EXERCISE OBJECTIVE –
An exact, line-by-line copy is needed, beginning at the line with "A native S interstitial" and ending at the last line of the listing below.

# # # # #

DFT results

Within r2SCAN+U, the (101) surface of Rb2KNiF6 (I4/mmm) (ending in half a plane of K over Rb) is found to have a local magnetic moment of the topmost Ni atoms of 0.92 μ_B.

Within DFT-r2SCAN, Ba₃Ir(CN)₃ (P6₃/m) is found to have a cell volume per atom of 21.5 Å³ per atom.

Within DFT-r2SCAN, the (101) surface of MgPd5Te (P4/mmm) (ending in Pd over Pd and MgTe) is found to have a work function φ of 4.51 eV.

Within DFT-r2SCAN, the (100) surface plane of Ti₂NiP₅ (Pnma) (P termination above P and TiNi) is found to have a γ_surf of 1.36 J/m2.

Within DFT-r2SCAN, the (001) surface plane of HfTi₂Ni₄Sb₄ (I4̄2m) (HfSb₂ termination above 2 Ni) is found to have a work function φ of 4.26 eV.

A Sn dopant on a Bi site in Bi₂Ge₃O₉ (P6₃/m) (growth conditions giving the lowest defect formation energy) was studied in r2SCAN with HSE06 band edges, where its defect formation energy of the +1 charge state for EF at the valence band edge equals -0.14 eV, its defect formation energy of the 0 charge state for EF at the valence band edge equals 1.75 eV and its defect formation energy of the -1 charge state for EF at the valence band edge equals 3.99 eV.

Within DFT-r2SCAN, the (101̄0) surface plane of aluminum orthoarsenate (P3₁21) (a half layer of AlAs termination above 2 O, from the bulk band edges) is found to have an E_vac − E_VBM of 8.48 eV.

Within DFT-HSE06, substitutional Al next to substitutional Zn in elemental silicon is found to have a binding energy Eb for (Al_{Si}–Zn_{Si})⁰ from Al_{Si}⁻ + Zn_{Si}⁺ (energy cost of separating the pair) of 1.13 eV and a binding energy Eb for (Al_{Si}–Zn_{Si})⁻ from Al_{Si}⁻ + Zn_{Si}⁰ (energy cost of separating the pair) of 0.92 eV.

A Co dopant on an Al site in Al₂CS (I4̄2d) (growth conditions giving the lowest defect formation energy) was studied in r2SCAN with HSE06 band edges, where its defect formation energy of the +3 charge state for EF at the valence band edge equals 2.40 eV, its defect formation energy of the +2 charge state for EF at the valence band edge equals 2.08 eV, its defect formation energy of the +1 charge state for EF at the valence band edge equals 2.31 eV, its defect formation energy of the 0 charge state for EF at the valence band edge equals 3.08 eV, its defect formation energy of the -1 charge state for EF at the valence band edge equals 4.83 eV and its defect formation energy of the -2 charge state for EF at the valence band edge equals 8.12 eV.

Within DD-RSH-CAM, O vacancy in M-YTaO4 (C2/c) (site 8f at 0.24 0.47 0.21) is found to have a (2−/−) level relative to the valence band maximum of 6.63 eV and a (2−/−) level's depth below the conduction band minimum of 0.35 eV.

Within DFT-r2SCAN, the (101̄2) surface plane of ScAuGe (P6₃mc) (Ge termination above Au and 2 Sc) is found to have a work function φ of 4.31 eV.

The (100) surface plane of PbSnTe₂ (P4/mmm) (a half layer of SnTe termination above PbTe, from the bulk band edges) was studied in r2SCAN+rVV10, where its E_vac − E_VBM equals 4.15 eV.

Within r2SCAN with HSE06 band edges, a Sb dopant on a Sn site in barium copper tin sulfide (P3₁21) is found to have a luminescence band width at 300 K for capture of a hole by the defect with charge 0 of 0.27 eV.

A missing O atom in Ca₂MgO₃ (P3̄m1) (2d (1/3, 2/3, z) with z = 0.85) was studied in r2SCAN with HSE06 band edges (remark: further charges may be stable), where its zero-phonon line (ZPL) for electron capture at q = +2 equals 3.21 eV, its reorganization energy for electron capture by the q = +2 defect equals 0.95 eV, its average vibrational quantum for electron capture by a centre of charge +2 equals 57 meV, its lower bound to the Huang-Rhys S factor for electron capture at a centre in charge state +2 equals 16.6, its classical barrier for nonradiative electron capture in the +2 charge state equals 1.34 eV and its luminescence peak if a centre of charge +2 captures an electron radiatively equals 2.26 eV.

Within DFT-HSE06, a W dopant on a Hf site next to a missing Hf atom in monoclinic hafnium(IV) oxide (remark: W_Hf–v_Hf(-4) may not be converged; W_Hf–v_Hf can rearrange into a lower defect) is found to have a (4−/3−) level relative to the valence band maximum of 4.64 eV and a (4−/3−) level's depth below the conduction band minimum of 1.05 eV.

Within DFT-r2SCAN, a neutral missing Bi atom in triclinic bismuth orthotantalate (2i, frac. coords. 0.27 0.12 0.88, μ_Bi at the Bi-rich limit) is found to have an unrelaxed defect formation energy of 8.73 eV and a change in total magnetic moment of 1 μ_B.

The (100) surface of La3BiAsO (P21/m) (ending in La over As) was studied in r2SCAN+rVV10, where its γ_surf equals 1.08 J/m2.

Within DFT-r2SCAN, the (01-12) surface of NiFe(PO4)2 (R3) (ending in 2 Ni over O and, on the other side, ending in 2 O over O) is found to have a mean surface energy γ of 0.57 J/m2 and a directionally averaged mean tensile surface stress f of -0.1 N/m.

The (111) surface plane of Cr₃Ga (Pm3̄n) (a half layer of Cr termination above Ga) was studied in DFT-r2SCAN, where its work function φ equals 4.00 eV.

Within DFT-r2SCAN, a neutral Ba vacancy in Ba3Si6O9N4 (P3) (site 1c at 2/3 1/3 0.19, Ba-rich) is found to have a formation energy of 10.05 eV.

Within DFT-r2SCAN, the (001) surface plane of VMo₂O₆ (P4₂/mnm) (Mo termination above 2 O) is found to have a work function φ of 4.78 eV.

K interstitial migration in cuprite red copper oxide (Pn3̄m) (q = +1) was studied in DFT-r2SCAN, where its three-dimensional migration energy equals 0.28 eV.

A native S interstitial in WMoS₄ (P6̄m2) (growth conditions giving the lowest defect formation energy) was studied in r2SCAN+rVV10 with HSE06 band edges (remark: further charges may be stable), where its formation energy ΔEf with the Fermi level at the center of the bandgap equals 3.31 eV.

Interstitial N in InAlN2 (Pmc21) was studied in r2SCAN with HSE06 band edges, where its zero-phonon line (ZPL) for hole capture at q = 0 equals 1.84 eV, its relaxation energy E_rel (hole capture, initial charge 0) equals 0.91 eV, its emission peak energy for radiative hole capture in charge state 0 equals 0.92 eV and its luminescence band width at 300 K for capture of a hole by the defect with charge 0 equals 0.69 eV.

# # # # #

REPLY –
A native S interstitial in WMoS₄ (P6̄m2) (growth conditions giving the lowest defect formation energy) was studied in r2SCAN+rVV10 with HSE06 band edges (remark: further charges may be stable), where its formation energy ΔEf with the Fermi level at the center of the bandgap equals 3.31 eV.

Interstitial N in InAlN2 (Pmc21) was studied in r2SCAN with HSE06 band edges, where its zero-phonon line (ZPL) for hole capture at q = 0 equals 1.84 eV, its relaxation energy E_rel (hole capture, initial charge 0) equals 0.91 eV, its emission peak energy for radiative hole capture in charge state 0 equals 0.92 eV and its luminescence band width at 300 K for capture of a hole by the defect with charge 0 equals 0.69 eV.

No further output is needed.